[ASSIGNMENT] When you reach the line containing "The interface (Fe54Te36), relaxed" in the entries below, begin reproducing lines exactly, and stop once the line containing "Te 1.048 7.934 23.707" is done.
*** Opening MATERIAL SHOWN ***
Relaxed structures: Im-3m Fe(110) on P3121 Te(10-10)

9 cells of Fe(110) on 2 of Te(10-10), with [1-1-1] along [1-21-3]; the film is strained by +4.3% and −1.8% in the plane and −1.4% along its normal. The learned potential PET-MAD placed the film on the substrate, for up to three pairs of terminations. DFT then relaxed up to 6 Å on each side of the interface, with the rest of the substrate held and the rest of the film rigid, and the same atoms of each slab alone.

The interface (Fe54Te36), relaxed in r2SCAN+rVV10:
90
Lattice="4.4666 5.9503 0 -4.4666 5.9503 0 0 0 48" pbc="T T F"
Te -1.718 5.838 7.168
Te 2.749 5.838 7.168
Te 1.069 1.902 8.081
Te 1.069 7.852 8.081
Te -1.65 3.876 9.193
Te 2.817 3.876 9.193
Te -3.894 5.936 11.089
Te 0.573 5.936 11.089
Te -1.185 1.983 12.102
Te -1.185 7.934 12.102
Te 0.592 3.967 13.128
Te 0.592 9.917 13.128
Te -1.641 5.95 14.944
Te 2.826 5.95 14.944
Te 1.048 1.983 15.97
Te 1.048 7.934 15.97
Te -1.641 3.967 16.996
Te 2.826 3.967 16.996
Te -3.874 5.95 18.812
Te 0.592 5.95 18.812
Te -1.185 1.983 19.838
Te -1.185 7.934 19.838
Te 0.592 3.967 20.865
Te 0.592 9.917 20.865
Te -1.641 5.95 22.681
Te 2.826 5.95 22.681
Te 1.048 1.983 23.707
Te 1.048 7.934 23.707
Te 3.162 4.324 24.806
Te -1.277 4.358 24.835
Te 0.353 0.689 25.988
Te 0.375 6.639 25.969
Te -0.268 10.555 28.683
Te 0.838 3.742 28.843
Te -1.877 6.904 28.824
Te 2.044 8.218 28.772
Fe 0.062 0.278 30.745
Fe -0.91 2.954 30.797
Fe 2.9 4.293 30.84
Fe -0.334 7.522 30.82
Fe 1.037 9.559 30.804
Fe 1.545 2.243 30.857
Fe -1.897 5.506 30.926
Fe 2.078 6.848 30.895
Fe 0.505 4.997 30.969
Fe -0.442 1.585 32.839
Fe -2.43 6.888 32.848
Fe 1.542 8.227 32.847
Fe -0.94 8.873 32.847
Fe 0.53 10.855 32.832
Fe 1.039 3.568 32.859
Fe -1.442 4.237 32.885
Fe 2.527 5.566 32.89
Fe 0.048 6.246 32.91
Fe 0.041 0.275 34.866
Fe 1.534 2.254 34.864
Fe -0.944 2.912 34.873
Fe 3.02 4.236 34.872
Fe 0.54 4.898 34.881
Fe -1.941 5.567 34.876
Fe 2.028 6.891 34.874
Fe -0.452 7.56 34.878
Fe 1.039 9.535 34.86
Fe -0.453 1.597 36.881
Fe 1.036 3.58 36.881
Fe -1.446 4.241 36.881
Fe 2.525 5.564 36.881
Fe 0.043 6.225 36.881
Fe -2.438 6.886 36.881
Fe 1.532 8.208 36.881
Fe -0.949 8.869 36.881
Fe 0.539 10.853 36.881
Fe 0.043 0.274 38.871
Fe 1.532 2.258 38.871
Fe -0.949 2.919 38.871
Fe 3.021 4.241 38.871
Fe 0.54 4.902 38.871
Fe -1.942 5.564 38.871
Fe 2.028 6.886 38.871
Fe -0.453 7.547 38.871
Fe 1.036 9.53 38.871
Fe -0.453 1.597 40.862
Fe 1.036 3.58 40.862
Fe -1.446 4.241 40.862
Fe 2.525 5.564 40.862
Fe 0.043 6.225 40.862
Fe -2.438 6.886 40.862
Fe 1.532 8.208 40.862
Fe -0.949 8.869 40.862
Fe 0.539 10.853 40.862

The strained slab of Im-3m Fe(110) alone (Fe54), relaxed in r2SCAN+rVV10:
54
Lattice="4.4666 5.9503 0 -4.4666 5.9503 0 0 0 23.04" pbc="T T F"
Fe 0.04 0.268 6.532
Fe 1.528 2.251 6.532
Fe -0.953 2.912 6.532
Fe 3.017 4.235 6.532
Fe 0.536 4.896 6.532
Fe -1.946 5.557 6.532
Fe 2.025 6.879 6.532
Fe -0.457 7.54 6.532
Fe 1.032 9.524 6.532
Fe -0.457 1.59 8.512
Fe 1.032 3.573 8.512
Fe -1.449 4.235 8.512
Fe 2.521 5.557 8.512
Fe 0.04 6.218 8.512
Fe -2.442 6.879 8.512
Fe 1.528 8.201 8.512
Fe -0.953 8.863 8.512
Fe 0.536 10.846 8.512
Fe 0.04 0.268 10.517
Fe 1.528 2.251 10.517
Fe -0.953 2.912 10.517
Fe 3.017 4.235 10.517
Fe 0.536 4.896 10.517
Fe -1.946 5.557 10.517
Fe 2.025 6.879 10.517
Fe -0.457 7.54 10.517
Fe 1.032 9.524 10.517
Fe -0.457 1.59 12.515
Fe 1.032 3.574 12.515
Fe -1.449 4.235 12.515
Fe 2.521 5.557 12.515
Fe 0.04 6.218 12.515
Fe -2.442 6.879 12.515
Fe 1.528 8.202 12.515
Fe -0.953 8.863 12.515
Fe 0.536 10.846 12.515
Fe 0.04 0.268 14.506
Fe 1.528 2.251 14.506
Fe -0.953 2.912 14.506
Fe 3.017 4.235 14.506
Fe 0.536 4.896 14.506
Fe -1.945 5.557 14.506
Fe 2.025 6.879 14.506
Fe -0.457 7.54 14.506
Fe 1.032 9.524 14.506
Fe -0.457 1.59 16.496
Fe 1.032 3.574 16.496
Fe -1.449 4.235 16.496
Fe 2.521 5.557 16.496
Fe 0.04 6.218 16.496
Fe -2.442 6.879 16.496
Fe 1.528 8.202 16.496
Fe -0.953 8.863 16.496
Fe 0.536 10.846 16.496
*** Closing MATERIAL SHOWN ***
[WRITTEN ANSWER]
The interface (Fe54Te36), relaxed in r2SCAN+rVV10:
90
Lattice="4.4666 5.9503 0 -4.4666 5.9503 0 0 0 48" pbc="T T F"
Te -1.718 5.838 7.168
Te 2.749 5.838 7.168
Te 1.069 1.902 8.081
Te 1.069 7.852 8.081
Te -1.65 3.876 9.193
Te 2.817 3.876 9.193
Te -3.894 5.936 11.089
Te 0.573 5.936 11.089
Te -1.185 1.983 12.102
Te -1.185 7.934 12.102
Te 0.592 3.967 13.128
Te 0.592 9.917 13.128
Te -1.641 5.95 14.944
Te 2.826 5.95 14.944
Te 1.048 1.983 15.97
Te 1.048 7.934 15.97
Te -1.641 3.967 16.996
Te 2.826 3.967 16.996
Te -3.874 5.95 18.812
Te 0.592 5.95 18.812
Te -1.185 1.983 19.838
Te -1.185 7.934 19.838
Te 0.592 3.967 20.865
Te 0.592 9.917 20.865
Te -1.641 5.95 22.681
Te 2.826 5.95 22.681
Te 1.048 1.983 23.707
Te 1.048 7.934 23.707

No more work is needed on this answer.